- **WHAT IS BEING ASKED**
Repeat each entry word for word.

Saved entries
BaVAsO₆(112̄0) surface (P312, #149) (10.0 Å slab) was studied in SCAN, where its ionization potential (IP) equals 7.64 eV.
Within DFT-HSE06, ordered Mg₀.₅Hg₀.₂₅Zn₀.₂₅Se(100) surface (I4̄2m, #121) (14.8 Å slab) is found to have an ionization potential (IP) of 6.11 eV.
RbSrCl₃(001) surface (Pnma, #62) (3.8 Å slab) was studied in r²SCAN+SOC, where its ionization potential (IP) equals 6.48 eV.
A sheet of Hf2SSe3 (P2/m) (2 layers) was studied in MS-PBEl, where its ionization potential (IP) equals 5.72 eV.
Within r²SCAN+rVV10, the (10-10) surface of wurtzite CdTe (P63mc) (15.8 Å film) is found to have an ionization potential (IP) of 5.55 eV. As measured, CdTe (F-43m) has an ionisation energy of 5.72 eV.
Within PBEsol+D3(BJ), B₄PAs₂Sb(010) surface (Cm, #8) (8.5 Å slab) is found to have an ionization potential (IP) of 5.25 eV.
Within DFT-r2SCAN, the (110) surface of half-Heusler TiRhSb (F-43m) (10.7 Å film) is found to have an ionization potential (IP) of 4.31 eV.
An ultrathin sheet of AsSBr (P2₁/m, #11) (thickness of 3 layers) was studied in rVV10, where its ionization potential (IP) equals 6.39 eV.
Within optPBE-vdW, a (100)-oriented film of Sr₂NiO₃Cl (t ≈ 8 Å, outermost Ni atoms replaced with V) is found to have an ionization potential (IP) of 3.69 eV.
Within DFT-r2SCAN, Ge₂Si(001) surface (P2₁, #4) (hydrogen-terminated film, 11.7 Å thick) is found to have an ionization potential (IP) of 5.10 eV.
The (001) surface of SrSnF6 (Fm-3m) (17.5 Å film) was studied in HISS+SOC, where its ionization potential (IP) equals 11.66 eV.
Within DFT-HSE06, Hg₂ZnTe₃(010) surface (Cc, #9) (13.5 Å slab) is found to have an ionization potential (IP) of 5.38 eV.
CsNaPtAs₂(100) surface (Cmcm, #63) (6.8 Å slab) was studied in DFT-r2SCAN, where its ionization potential (IP) equals 1.31 eV.
Within DFT-PBEsol, NiSeS(001) surface (P2₁3, #198) (5.7 Å slab) is found to have an ionization potential (IP) of 5.07 eV.
S_Se⁰ in a sheet of Hf₃S₃Se₂Te (supercell of 36 atoms) was studied in DFT-r2SCAN, where its ionization potential (IP) equals 5.83 eV.
A sheet of YHBrI was studied in DFT (LDA) (remark: doubtful), where its ionization potential (IP) equals 6.31 eV.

- **WRITTEN RESPONSE**
BaVAsO₆(112̄0) surface (P312, #149) (10.0 Å slab) was studied in SCAN, where its ionization potential (IP) equals 7.64 eV.
Within DFT-HSE06, ordered Mg₀.₅Hg₀.₂₅Zn₀.₂₅Se(100) surface (I4̄2m, #121) (14.8 Å slab) is found to have an ionization potential (IP) of 6.11 eV.
RbSrCl₃(001) surface (Pnma, #62) (3.8 Å slab) was studied in r²SCAN+SOC, where its ionization potential (IP) equals 6.48 eV.
A sheet of Hf2SSe3 (P2/m) (2 layers) was studied in MS-PBEl, where its ionization potential (IP) equals 5.72 eV.
Within r²SCAN+rVV10, the (10-10) surface of wurtzite CdTe (P63mc) (15.8 Å film) is found to have an ionization potential (IP) of 5.55 eV. As measured, CdTe (F-43m) has an ionisation energy of 5.72 eV.
Within PBEsol+D3(BJ), B₄PAs₂Sb(010) surface (Cm, #8) (8.5 Å slab) is found to have an ionization potential (IP) of 5.25 eV.
Within DFT-r2SCAN, the (110) surface of half-Heusler TiRhSb (F-43m) (10.7 Å film) is found to have an ionization potential (IP) of 4.31 eV.
An ultrathin sheet of AsSBr (P2₁/m, #11) (thickness of 3 layers) was studied in rVV10, where its ionization potential (IP) equals 6.39 eV.
Within optPBE-vdW, a (100)-oriented film of Sr₂NiO₃Cl (t ≈ 8 Å, outermost Ni atoms replaced with V) is found to have an ionization potential (IP) of 3.69 eV.
Within DFT-r2SCAN, Ge₂Si(001) surface (P2₁, #4) (hydrogen-terminated film, 11.7 Å thick) is found to have an ionization potential (IP) of 5.10 eV.
The (001) surface of SrSnF6 (Fm-3m) (17.5 Å film) was studied in HISS+SOC, where its ionization potential (IP) equals 11.66 eV.
Within DFT-HSE06, Hg₂ZnTe₃(010) surface (Cc, #9) (13.5 Å slab) is found to have an ionization potential (IP) of 5.38 eV.
CsNaPtAs₂(100) surface (Cmcm, #63) (6.8 Å slab) was studied in DFT-r2SCAN, where its ionization potential (IP) equals 1.31 eV.
Within DFT-PBEsol, NiSeS(001) surface (P2₁3, #198) (5.7 Å slab) is found to have an ionization potential (IP) of 5.07 eV.
S_Se⁰ in a sheet of Hf₃S₃Se₂Te (supercell of 36 atoms) was studied in DFT-r2SCAN, where its ionization potential (IP) equals 5.83 eV.
A sheet of YHBrI was studied in DFT (LDA) (remark: doubtful), where its ionization potential (IP) equals 6.31 eV.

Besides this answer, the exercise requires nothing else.